◆ Work request
An exact copy of the data below is required; return it in full.
** Opening Listed records block **
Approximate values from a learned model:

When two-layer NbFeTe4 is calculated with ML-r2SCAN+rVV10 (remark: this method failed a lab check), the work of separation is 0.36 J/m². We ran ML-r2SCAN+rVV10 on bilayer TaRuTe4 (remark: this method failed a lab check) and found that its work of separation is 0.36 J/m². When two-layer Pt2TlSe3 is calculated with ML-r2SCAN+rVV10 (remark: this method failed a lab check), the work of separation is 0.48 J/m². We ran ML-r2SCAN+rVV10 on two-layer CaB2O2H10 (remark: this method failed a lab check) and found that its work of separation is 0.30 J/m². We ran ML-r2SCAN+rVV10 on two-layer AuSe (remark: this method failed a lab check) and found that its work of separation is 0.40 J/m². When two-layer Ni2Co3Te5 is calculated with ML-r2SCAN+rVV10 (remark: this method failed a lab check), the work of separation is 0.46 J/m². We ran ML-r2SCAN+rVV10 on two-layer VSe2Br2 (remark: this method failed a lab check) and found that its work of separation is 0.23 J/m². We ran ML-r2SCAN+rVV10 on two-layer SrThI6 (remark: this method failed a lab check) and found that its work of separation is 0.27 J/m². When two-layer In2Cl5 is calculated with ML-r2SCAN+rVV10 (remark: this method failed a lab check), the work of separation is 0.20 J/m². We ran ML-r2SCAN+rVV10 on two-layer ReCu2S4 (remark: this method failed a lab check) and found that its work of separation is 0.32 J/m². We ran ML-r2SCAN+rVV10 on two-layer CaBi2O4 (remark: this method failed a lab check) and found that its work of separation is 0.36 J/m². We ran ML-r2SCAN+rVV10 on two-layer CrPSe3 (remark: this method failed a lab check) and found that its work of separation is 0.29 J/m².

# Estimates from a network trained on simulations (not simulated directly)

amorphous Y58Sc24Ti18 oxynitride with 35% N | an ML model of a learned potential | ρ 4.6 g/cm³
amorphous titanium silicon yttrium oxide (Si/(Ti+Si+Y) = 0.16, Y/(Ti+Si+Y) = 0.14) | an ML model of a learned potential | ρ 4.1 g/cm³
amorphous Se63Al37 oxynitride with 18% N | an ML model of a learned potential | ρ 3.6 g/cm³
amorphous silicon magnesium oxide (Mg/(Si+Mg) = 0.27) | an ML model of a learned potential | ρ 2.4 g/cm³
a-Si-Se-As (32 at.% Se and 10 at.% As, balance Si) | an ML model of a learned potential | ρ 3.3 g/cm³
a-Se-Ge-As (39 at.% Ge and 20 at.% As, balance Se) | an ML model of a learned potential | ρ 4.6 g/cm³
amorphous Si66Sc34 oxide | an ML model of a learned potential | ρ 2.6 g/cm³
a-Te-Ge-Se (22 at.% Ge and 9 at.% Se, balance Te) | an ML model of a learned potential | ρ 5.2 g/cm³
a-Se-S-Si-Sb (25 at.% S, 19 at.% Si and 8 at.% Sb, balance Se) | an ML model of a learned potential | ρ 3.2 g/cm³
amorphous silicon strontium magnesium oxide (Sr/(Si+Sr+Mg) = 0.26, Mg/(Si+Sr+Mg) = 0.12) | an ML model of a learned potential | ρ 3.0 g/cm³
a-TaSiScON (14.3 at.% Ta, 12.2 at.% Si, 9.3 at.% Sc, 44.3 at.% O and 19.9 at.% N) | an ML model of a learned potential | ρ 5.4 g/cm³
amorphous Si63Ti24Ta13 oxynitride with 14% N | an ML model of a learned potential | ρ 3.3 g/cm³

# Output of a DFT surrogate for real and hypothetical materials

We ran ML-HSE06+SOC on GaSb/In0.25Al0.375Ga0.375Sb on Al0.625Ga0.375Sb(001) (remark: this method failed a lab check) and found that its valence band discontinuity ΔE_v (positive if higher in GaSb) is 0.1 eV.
** Closing Listed records block **
◆ Answer space
Approximate values from a learned model:

When two-layer NbFeTe4 is calculated with ML-r2SCAN+rVV10 (remark: this method failed a lab check), the work of separation is 0.36 J/m². We ran ML-r2SCAN+rVV10 on bilayer TaRuTe4 (remark: this method failed a lab check) and found that its work of separation is 0.36 J/m². When two-layer Pt2TlSe3 is calculated with ML-r2SCAN+rVV10 (remark: this method failed a lab check), the work of separation is 0.48 J/m². We ran ML-r2SCAN+rVV10 on two-layer CaB2O2H10 (remark: this method failed a lab check) and found that its work of separation is 0.30 J/m². We ran ML-r2SCAN+rVV10 on two-layer AuSe (remark: this method failed a lab check) and found that its work of separation is 0.40 J/m². When two-layer Ni2Co3Te5 is calculated with ML-r2SCAN+rVV10 (remark: this method failed a lab check), the work of separation is 0.46 J/m². We ran ML-r2SCAN+rVV10 on two-layer VSe2Br2 (remark: this method failed a lab check) and found that its work of separation is 0.23 J/m². We ran ML-r2SCAN+rVV10 on two-layer SrThI6 (remark: this method failed a lab check) and found that its work of separation is 0.27 J/m². When two-layer In2Cl5 is calculated with ML-r2SCAN+rVV10 (remark: this method failed a lab check), the work of separation is 0.20 J/m². We ran ML-r2SCAN+rVV10 on two-layer ReCu2S4 (remark: this method failed a lab check) and found that its work of separation is 0.32 J/m². We ran ML-r2SCAN+rVV10 on two-layer CaBi2O4 (remark: this method failed a lab check) and found that its work of separation is 0.36 J/m². We ran ML-r2SCAN+rVV10 on two-layer CrPSe3 (remark: this method failed a lab check) and found that its work of separation is 0.29 J/m².

# Estimates from a network trained on simulations (not simulated directly)

amorphous Y58Sc24Ti18 oxynitride with 35% N | an ML model of a learned potential | ρ 4.6 g/cm³
amorphous titanium silicon yttrium oxide (Si/(Ti+Si+Y) = 0.16, Y/(Ti+Si+Y) = 0.14) | an ML model of a learned potential | ρ 4.1 g/cm³
amorphous Se63Al37 oxynitride with 18% N | an ML model of a learned potential | ρ 3.6 g/cm³
amorphous silicon magnesium oxide (Mg/(Si+Mg) = 0.27) | an ML model of a learned potential | ρ 2.4 g/cm³
a-Si-Se-As (32 at.% Se and 10 at.% As, balance Si) | an ML model of a learned potential | ρ 3.3 g/cm³
a-Se-Ge-As (39 at.% Ge and 20 at.% As, balance Se) | an ML model of a learned potential | ρ 4.6 g/cm³
amorphous Si66Sc34 oxide | an ML model of a learned potential | ρ 2.6 g/cm³
a-Te-Ge-Se (22 at.% Ge and 9 at.% Se, balance Te) | an ML model of a learned potential | ρ 5.2 g/cm³
a-Se-S-Si-Sb (25 at.% S, 19 at.% Si and 8 at.% Sb, balance Se) | an ML model of a learned potential | ρ 3.2 g/cm³
amorphous silicon strontium magnesium oxide (Sr/(Si+Sr+Mg) = 0.26, Mg/(Si+Sr+Mg) = 0.12) | an ML model of a learned potential | ρ 3.0 g/cm³
a-TaSiScON (14.3 at.% Ta, 12.2 at.% Si, 9.3 at.% Sc, 44.3 at.% O and 19.9 at.% N) | an ML model of a learned potential | ρ 5.4 g/cm³
amorphous Si63Ti24Ta13 oxynitride with 14% N | an ML model of a learned potential | ρ 3.3 g/cm³

# Output of a DFT surrogate for real and hypothetical materials

We ran ML-HSE06+SOC on GaSb/In0.25Al0.375Ga0.375Sb on Al0.625Ga0.375Sb(001) (remark: this method failed a lab check) and found that its valence band discontinuity ΔE_v (positive if higher in GaSb) is 0.1 eV.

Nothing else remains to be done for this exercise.